Activity: Your answer should be the records below, written out exactly.

Records shown:
--------------------

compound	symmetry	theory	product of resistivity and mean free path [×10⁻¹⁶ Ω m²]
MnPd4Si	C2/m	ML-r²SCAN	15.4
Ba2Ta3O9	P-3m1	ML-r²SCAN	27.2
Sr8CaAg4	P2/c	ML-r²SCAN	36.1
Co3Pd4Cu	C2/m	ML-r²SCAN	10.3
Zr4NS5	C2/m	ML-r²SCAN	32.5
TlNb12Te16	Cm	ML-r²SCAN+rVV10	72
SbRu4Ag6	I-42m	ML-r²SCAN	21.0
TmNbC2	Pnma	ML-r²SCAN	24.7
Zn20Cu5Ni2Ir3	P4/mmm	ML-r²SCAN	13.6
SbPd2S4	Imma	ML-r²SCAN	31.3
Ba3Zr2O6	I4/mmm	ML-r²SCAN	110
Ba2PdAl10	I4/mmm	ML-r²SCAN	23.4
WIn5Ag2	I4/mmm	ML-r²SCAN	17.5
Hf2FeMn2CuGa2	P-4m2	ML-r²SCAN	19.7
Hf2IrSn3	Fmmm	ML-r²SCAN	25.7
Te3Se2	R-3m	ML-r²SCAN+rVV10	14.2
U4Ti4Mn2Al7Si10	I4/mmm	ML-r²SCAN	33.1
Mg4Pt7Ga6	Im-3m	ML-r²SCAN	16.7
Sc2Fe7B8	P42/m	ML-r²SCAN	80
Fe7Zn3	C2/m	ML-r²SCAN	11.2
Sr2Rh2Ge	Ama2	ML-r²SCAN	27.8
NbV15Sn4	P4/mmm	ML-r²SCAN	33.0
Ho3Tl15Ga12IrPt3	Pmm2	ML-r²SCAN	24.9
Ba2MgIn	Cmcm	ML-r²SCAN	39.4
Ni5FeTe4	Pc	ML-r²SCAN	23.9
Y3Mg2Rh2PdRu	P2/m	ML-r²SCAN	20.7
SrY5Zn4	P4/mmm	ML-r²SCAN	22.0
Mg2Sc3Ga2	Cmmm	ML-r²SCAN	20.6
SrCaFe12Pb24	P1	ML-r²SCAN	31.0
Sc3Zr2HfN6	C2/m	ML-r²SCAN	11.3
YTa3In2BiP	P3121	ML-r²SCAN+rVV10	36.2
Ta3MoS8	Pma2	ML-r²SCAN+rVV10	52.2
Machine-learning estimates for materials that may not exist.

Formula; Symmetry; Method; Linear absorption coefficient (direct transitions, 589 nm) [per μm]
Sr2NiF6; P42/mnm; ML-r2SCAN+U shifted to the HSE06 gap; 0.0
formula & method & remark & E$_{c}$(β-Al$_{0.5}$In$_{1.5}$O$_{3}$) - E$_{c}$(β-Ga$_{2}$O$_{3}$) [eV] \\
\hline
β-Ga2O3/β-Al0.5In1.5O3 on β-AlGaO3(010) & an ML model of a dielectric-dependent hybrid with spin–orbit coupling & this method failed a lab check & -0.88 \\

--------------------

Output of the task:
compound	symmetry	theory	product of resistivity and mean free path [×10⁻¹⁶ Ω m²]
MnPd4Si	C2/m	ML-r²SCAN	15.4
Ba2Ta3O9	P-3m1	ML-r²SCAN	27.2
Sr8CaAg4	P2/c	ML-r²SCAN	36.1
Co3Pd4Cu	C2/m	ML-r²SCAN	10.3
Zr4NS5	C2/m	ML-r²SCAN	32.5
TlNb12Te16	Cm	ML-r²SCAN+rVV10	72
SbRu4Ag6	I-42m	ML-r²SCAN	21.0
TmNbC2	Pnma	ML-r²SCAN	24.7
Zn20Cu5Ni2Ir3	P4/mmm	ML-r²SCAN	13.6
SbPd2S4	Imma	ML-r²SCAN	31.3
Ba3Zr2O6	I4/mmm	ML-r²SCAN	110
Ba2PdAl10	I4/mmm	ML-r²SCAN	23.4
WIn5Ag2	I4/mmm	ML-r²SCAN	17.5
Hf2FeMn2CuGa2	P-4m2	ML-r²SCAN	19.7
Hf2IrSn3	Fmmm	ML-r²SCAN	25.7
Te3Se2	R-3m	ML-r²SCAN+rVV10	14.2
U4Ti4Mn2Al7Si10	I4/mmm	ML-r²SCAN	33.1
Mg4Pt7Ga6	Im-3m	ML-r²SCAN	16.7
Sc2Fe7B8	P42/m	ML-r²SCAN	80
Fe7Zn3	C2/m	ML-r²SCAN	11.2
Sr2Rh2Ge	Ama2	ML-r²SCAN	27.8
NbV15Sn4	P4/mmm	ML-r²SCAN	33.0
Ho3Tl15Ga12IrPt3	Pmm2	ML-r²SCAN	24.9
Ba2MgIn	Cmcm	ML-r²SCAN	39.4
Ni5FeTe4	Pc	ML-r²SCAN	23.9
Y3Mg2Rh2PdRu	P2/m	ML-r²SCAN	20.7
SrY5Zn4	P4/mmm	ML-r²SCAN	22.0
Mg2Sc3Ga2	Cmmm	ML-r²SCAN	20.6
SrCaFe12Pb24	P1	ML-r²SCAN	31.0
Sc3Zr2HfN6	C2/m	ML-r²SCAN	11.3
YTa3In2BiP	P3121	ML-r²SCAN+rVV10	36.2
Ta3MoS8	Pma2	ML-r²SCAN+rVV10	52.2
Machine-learning estimates for materials that may not exist.

Formula; Symmetry; Method; Linear absorption coefficient (direct transitions, 589 nm) [per μm]
Sr2NiF6; P42/mnm; ML-r2SCAN+U shifted to the HSE06 gap; 0.0
formula & method & remark & E$_{c}$(β-Al$_{0.5}$In$_{1.5}$O$_{3}$) - E$_{c}$(β-Ga$_{2}$O$_{3}$) [eV] \\
\hline
β-Ga2O3/β-Al0.5In1.5O3 on β-AlGaO3(010) & an ML model of a dielectric-dependent hybrid with spin–orbit coupling & this method failed a lab check & -0.88 \\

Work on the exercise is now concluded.